* _Task instructions_: Read the entries below and pull out each line with the string "Tauc".

━━━ Excerpted records

Surrogate-model predictions for materials that may not exist:

Calculations on Si(100) contacted by CuAl with ML-r2SCAN with HSE06 band edges (remark: this method failed a lab check) yield a Schottky barrier to the conduction band of 0.5 eV.
Calculations on C6H6N2O2S (P21/c) with ML-r2SCAN yield an electron effective mass m* of 6 m0.
With ML-r2SCAN with hybrid band edges, we obtain for a-Ga0.7P0.3O1.8 on top of GaN (remark: a learned potential made the glass; this method failed a lab check) a ΔEc (barrier for electrons) of 1.8 eV.
Calculations on La4Bi3Te2Ir2Pb (#5) with ML-r2SCAN+rVV10 yield a plasma frequency of 2.0 eV.
Calculations on a neutral Sr vacancy in SrTa2Si4O14 (Cmm2) (Sr-rich) with ML-r2SCAN yield a formation energy E_f of 11.6 eV.
Calculations on Y2AuP2O (#148) with ML-HSE06 yield a predicted energy band gap of 0.1 eV.
Calculations on Ge(111) contacted by YGa2 with ML-r2SCAN with HSE06 band edges (remark: this method failed a lab check) yield a Schottky barrier to the conduction band of 0.4 eV.
With ML-r2SCAN+rVV10, we obtain for Cs3Bi3Te7S2 (#164) an E_form of -0.6 eV atom⁻¹.
Calculations on CoPdSn2Te2(0 1 0) (#14) with ML-r2SCAN yield a surface energy σ of 0.6 J m⁻².
With ML-r2SCAN with HSE06's shift, we obtain for a-Hf0.51Nb0.31Mg0.13Al0.05O2 (remark: a learned potential made the glass; this method failed a lab check) a predicted Tauc-plot optical bandgap of 4.4 eV.
With ML-r2SCAN with HSE06 band edges, we obtain for Ga2AsP(001) contacted by BeCu (remark: this method failed a lab check) a Schottky barrier to the conduction band of 1.1 eV.
With ML-r2SCAN+rVV10, we obtain for monolayer Sb2Te3 on ZrSiTe a Wad (unrelaxed) of 0.3 J m⁻².
Calculations on amorphous P28S45Se27 with ML-r2SCAN with HSE06's shift (remark: a learned potential made the glass; this method failed a lab check) yield a predicted Tauc-plot optical bandgap of 2.2 eV.
Calculations on Zn2SiO4(1 1 1) (#55) (from the bulk band edges) with ML-r2SCAN+U yield a VBM depth below vacuum of 6.4 eV.
With ML-r2SCAN, we obtain for Mn4Ga11Co3C3 (#160) a plasma frequency of 2.2 eV.
Calculations on a-S47Sb26Si27 with ML-r2SCAN+D3 (remark: a learned potential made the glass) yield a formation energy of -0.4 eV atom⁻¹.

Cr-Cu-Al compound Cr4Cu5Al in No. 123; ML-r²SCAN; Fermi-surface rms average of vF: 4.05 ×10⁵ m/s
CaNi<sub>2</sub>Sn<sub>2</sub> [Imma, No. 74] / ML-r2SCAN meta-GGA / imaginary part of the interband dielectric function at 0.75 eV 39.2
Y23VCu14Pd7Pt9 [Pnma] / ML-r2SCAN meta-GGA / imaginary part of the interband dielectric function at 0.75 eV 54
SrIr<sub>2</sub>SiAs [P4/mmm, No. 123] / ML-r2SCAN meta-GGA / imaginary part of the interband dielectric function at 0.75 eV 13.2
La<sub>2</sub>Y<sub>2</sub>Fe<sub>2</sub>Te<sub>4</sub>S<sub>3</sub> [C2/m, No. 12] / ML-r2SCAN meta-GGA / imaginary part of the interband dielectric function at 0.75 eV 3.80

UCrO6 has an ML-estimated mean atomic volume of approximately 16.30 Å³.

# Approximate values from a learned model for real and hypothetical materials (not simulated directly)

In0.75Al0.25As0.3125P0.125Sb0.5625/Hg0.5625Mg0.4375Te on Al0.0625Ga0.9375Sb(001)
functional: ML-HSE06+SOC
remark: this method failed a lab check
electron barrier from the first layer into the second: 0.09 eV

TiSi2(111) [Fddd]/TiO2(101) [P42/mnm] interface
functional: ML-r2SCAN+rVV10 with HSE06 band edges
remark: this method failed a lab check
electron barrier: 0.44 eV

La0.5Y0.5ScO3/PbTiO3 heterostructure, (001) orientation, at the in-plane lattice constant of LaInO3
functional: an ML model of a dielectric-dependent hybrid+SOC
remark: this method failed a lab check
hole barrier from the first layer into the second: -1.05 eV

monoclinic MgHgSe2 in Cm, missing mercury atom (V_Hg)
functional: ML-HSE06
remark: further charges may be stable
transition level above valence band (0/-1): 0.65 eV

Approximate values from a learned model for real and hypothetical materials.

Calculations on a Ru(0001)/Co-terminated CoSi(111) stack with ML-r2SCAN+rVV10 (remark: this method failed a lab check) yield a W$_{sep}$ of 4.3 J m-2.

# Output of a DFT surrogate (not first-principles results)

| Compound | Space group | System | Method | Surface energy [J/m²] |
|---|---|---|---|---|
| Ca-La-Ir-Zn compound CaLaIrZn | Amm2 | (001) surface plane | ML-r²SCAN | 0.65 |
| manganese tantalum oxide Mn3Ta7O20 | Cmmm | (131) surface plane | ML-r²SCAN | 1.08 |
| lutetium indium gallium oxide LuInGa2O6 | R3 | (0001) surface plane | ML-r²SCAN | 1.23 |
| (100)-oriented Cs5Ac5Ta6Nb4O35 surface | P4 | - | ML-r²SCAN | 0.61 |
| Fe-Cu-Ga compound Fe3Cu2Ga | P-3m1 | (01-11) surface plane | ML-r²SCAN | 1.97 |
| Zr3TaC4 | R-3m | (01-18) surface | ML-r²SCAN | 1.64 |
| BeSrSn2Sb4 | I-42m | (102) surface | ML-r2SCAN+rVV10 | 0.56 |
| LaNi7Ta8C16 | P-1 | (132) surface | ML-PBEsol | 1.62 |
Task: estimate the ML-r²SCAN shifted to the HSE06 gap result for RbEuV4O12 in P21/c.
Answer: optical birefringence (λ → ∞) 0.036

Task: estimate the ML-r²SCAN+rVV10 result for P-6m2 LiPd(10-11) on P63/mmc Mg(10-10).
Answer: Φ(LiPd) − Φ(Mg) 0.06 eV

Formula; Space group; Functional; Electron-polaron mass m_pol [m0]
Sn6Sr3O9N4; P3, no. 143; ML-r2SCAN; 0.42
MoZnO4; P2/c, no. 13; ML-r2SCAN; 2.44
AlSi3C3N; Pm, no. 6; ML-r2SCAN; 0.47
Co2Ga9AlN12; P321, no. 150; ML-r2SCAN; 1.40
KGdC2O6; Pmc2_1, no. 26; ML-r2SCAN; 14.0
Rb2Zn3S4; Fmmm; ML-r2SCAN; 0.396
BaSiN2; P2_1/c, no. 14; ML-r2SCAN; 1.65
LiC3O3N3H3Br; R3m, no. 160; ML-r²SCAN+rVV10 and r²SCAN; 10.0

Surrogate-model predictions

Ca2GeO4 [I4/mmm] by ML-r²SCAN0 (remark: without LO-TO splitting) => maximum zone-center phonon frequency (no LO-TO splitting) 759 cm⁻¹
SnSe5 [#12] by ML-r²SCAN+rVV10 (remark: without LO-TO splitting) => maximum zone-center phonon frequency (no LO-TO splitting) 259 cm⁻¹
CaMoWO5 [#15] by ML-r²SCAN+U (remark: without LO-TO splitting) => maximum zone-center phonon frequency (no LO-TO splitting) 807 cm⁻¹
V4MoPo8 [#194] by ML-r²SCAN (remark: without LO-TO splitting) => maximum zone-center phonon frequency (no LO-TO splitting) 242 cm⁻¹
Machine-learning estimates for known or invented materials (not simulated directly).

formula; theory; remark; formation energy E_f [eV per atom]
amorphous GeTeSe (atomic ratio Ge:Te:Se = 16:80:4); ML-r2SCAN+rVV10; a learned potential made the glass; 0.08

━━━━━━

* _Exercise response_:
With ML-r2SCAN with HSE06's shift, we obtain for a-Hf0.51Nb0.31Mg0.13Al0.05O2 (remark: a learned potential made the glass; this method failed a lab check) a predicted Tauc-plot optical bandgap of 4.4 eV.
Calculations on amorphous P28S45Se27 with ML-r2SCAN with HSE06's shift (remark: a learned potential made the glass; this method failed a lab check) yield a predicted Tauc-plot optical bandgap of 2.2 eV.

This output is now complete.